* Work to be completed *
Reproduce exactly the lines of the material beneath, from the line that contains "ScPdSb(110) (F-43m)/Ga2AsP(100) (P-4m2)" to the line that contains "Fe–Hf–Si metallic glass", both included, and no other lines.

##### Data shown

Predictions of a model fitted to DFT (not calculations).

hexagonal ordered Cs2Mg0.5Cd0.5Sn in P-6m2, no. 187 by ML-DFT (r2SCAN) → estimated band gap 0.22 eV
ScPdSb(110) (F-43m)/Ga2AsP(100) (P-4m2) [zincblende (110)] heterojunction by ML-r2SCAN+rVV10 with HSE06 band edges → valence offset (film less substrate) 0.85 eV
monoclinic WZnO4 in P2/c, no. 13, (21-2) surface, from the bulk band edges by ML-hybrid DFT (HSE06) → ionization potential 8.87 eV
Cs2RbCo(CN)6 in P21/c, interstitial N by ML-hybrid DFT (HSE06) (remark: further charges may be stable) → transition level above valence band (+1/0) 1.99 eV
Ir3Ag gate electrode on a-HfO2 by ML-DFT (r2SCAN) (remark: a learned potential made the glass) → unrelaxed work of separation 1.22 J/m²
hexagonal Ti3AsN2 in P6_3/mmc, no. 194 by ML-DFT (r2SCAN) → shear modulus 112 GPa
Ca4GeSbI in Fdd2, (013) surface by ML-DFT (r2SCAN) → surface energy 0.60 J/m²
Y3TaO7(010) (C222_1)/WSe2(0001) (P6_3/mmc) heterojunction by ML-r2SCAN+rVV10 with HSE06 band edges → valence offset (film less substrate) -1.51 eV
a-NbAlOx (Nb:Al = 73:27) by ML-r2SCAN+rVV10 (remark: a learned potential made the glass) → density 4.04 g/cm³
rhombohedral Al3FeZr2 in R-3m, no. 166, (11-20) surface by ML-DFT (r2SCAN) → work function 4.23 eV
rhombohedral ordered SrTe0.5Se0.5 in R3m, no. 160 by ML-DFT (r2SCAN) → electronic permittivity by r2SCAN 4.88
Ba0.5Ca0.5HfO3/SrZr0.25Ti0.75O3 on BaSnO3(001) by an ML model of a dielectric-dependent hybrid with spin–orbit coupling (remark: this method failed a lab check) → hole barrier from the first layer into the second -0.61 eV
TaB on ZnTe(110) by ML-r2SCAN with HSE06 band edges (remark: this method failed a lab check) → electron barrier 0.93 eV
Fe–Hf–Si metallic glass (88 at.% Fe, 8 at.% Hf and 4 at.% Si) by ML-DFT (r2SCAN) (remark: a learned potential made the glass; the modulus is about 15% above a fully relaxed glass's) → Young's modulus 142 GPa
PbV2O6 in C2/c by ML-DFT (r2SCAN) (remark: without LO-TO splitting) → top optical phonon 969 cm⁻¹
InAs0.125P0.4375Sb0.4375/CdMgSe (81.25% Cd) heterojunction, coherently strained to (001)-oriented In0.125Al0.875Sb by ML-HSE06 with spin–orbit coupling (remark: this method failed a lab check) → hole barrier from the first layer into the second 1.08 eV
trigonal Pr2TeS2 in P-3m1, no. 164 by ML-DFT (r2SCAN) → mean lattice thermal conductivity with one isotope of each element at 300 K by the Boltzmann equation in r2SCAN 3.7 W/(m K)
LiGa(110) (Fd-3m)/Ti2AlC(0001) (P6_3/mmc) interface by ML-r2SCAN+rVV10 (remark: this method failed a lab check) → work of separation 3.08 J/m²
orthorhombic Mg7Sr6H26 in Immm, no. 71 by ML-DFT (r2SCAN) → static permittivity 13.8
LaNi3/Si(110) contact by ML-r2SCAN with HSE06 band edges (remark: this method failed a lab check) → electron barrier 0.47 eV
monoclinic TlCs2AsCl6 in P2_1/c, no. 14 by ML-hybrid DFT (HSE06) → estimated band gap 2.08 eV
orthorhombic VAlO4 in Cmcm, no. 63, vanadium on the Al site by ML-r2SCAN with HSE06 band edges (remark: further charges may be stable) → transition level above valence band (0/-1) 4.00 eV
ML arsenene on a NiSi2(110) electrode by ML-r2SCAN+rVV10 with HSE06 band edges (remark: this method failed a lab check) → electron barrier 0.68 eV
crystalline Mo3Ru gate electrode on a-SiO2 by ML-DFT (r2SCAN) (remark: a learned potential made the glass; this method failed a lab check) → effective work function 4.27 eV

##########

* Solved exercise *
ScPdSb(110) (F-43m)/Ga2AsP(100) (P-4m2) [zincblende (110)] heterojunction by ML-r2SCAN+rVV10 with HSE06 band edges → valence offset (film less substrate) 0.85 eV
monoclinic WZnO4 in P2/c, no. 13, (21-2) surface, from the bulk band edges by ML-hybrid DFT (HSE06) → ionization potential 8.87 eV
Cs2RbCo(CN)6 in P21/c, interstitial N by ML-hybrid DFT (HSE06) (remark: further charges may be stable) → transition level above valence band (+1/0) 1.99 eV
Ir3Ag gate electrode on a-HfO2 by ML-DFT (r2SCAN) (remark: a learned potential made the glass) → unrelaxed work of separation 1.22 J/m²
hexagonal Ti3AsN2 in P6_3/mmc, no. 194 by ML-DFT (r2SCAN) → shear modulus 112 GPa
Ca4GeSbI in Fdd2, (013) surface by ML-DFT (r2SCAN) → surface energy 0.60 J/m²
Y3TaO7(010) (C222_1)/WSe2(0001) (P6_3/mmc) heterojunction by ML-r2SCAN+rVV10 with HSE06 band edges → valence offset (film less substrate) -1.51 eV
a-NbAlOx (Nb:Al = 73:27) by ML-r2SCAN+rVV10 (remark: a learned potential made the glass) → density 4.04 g/cm³
rhombohedral Al3FeZr2 in R-3m, no. 166, (11-20) surface by ML-DFT (r2SCAN) → work function 4.23 eV
rhombohedral ordered SrTe0.5Se0.5 in R3m, no. 160 by ML-DFT (r2SCAN) → electronic permittivity by r2SCAN 4.88
Ba0.5Ca0.5HfO3/SrZr0.25Ti0.75O3 on BaSnO3(001) by an ML model of a dielectric-dependent hybrid with spin–orbit coupling (remark: this method failed a lab check) → hole barrier from the first layer into the second -0.61 eV
TaB on ZnTe(110) by ML-r2SCAN with HSE06 band edges (remark: this method failed a lab check) → electron barrier 0.93 eV
Fe–Hf–Si metallic glass (88 at.% Fe, 8 at.% Hf and 4 at.% Si) by ML-DFT (r2SCAN) (remark: a learned potential made the glass; the modulus is about 15% above a fully relaxed glass's) → Young's modulus 142 GPa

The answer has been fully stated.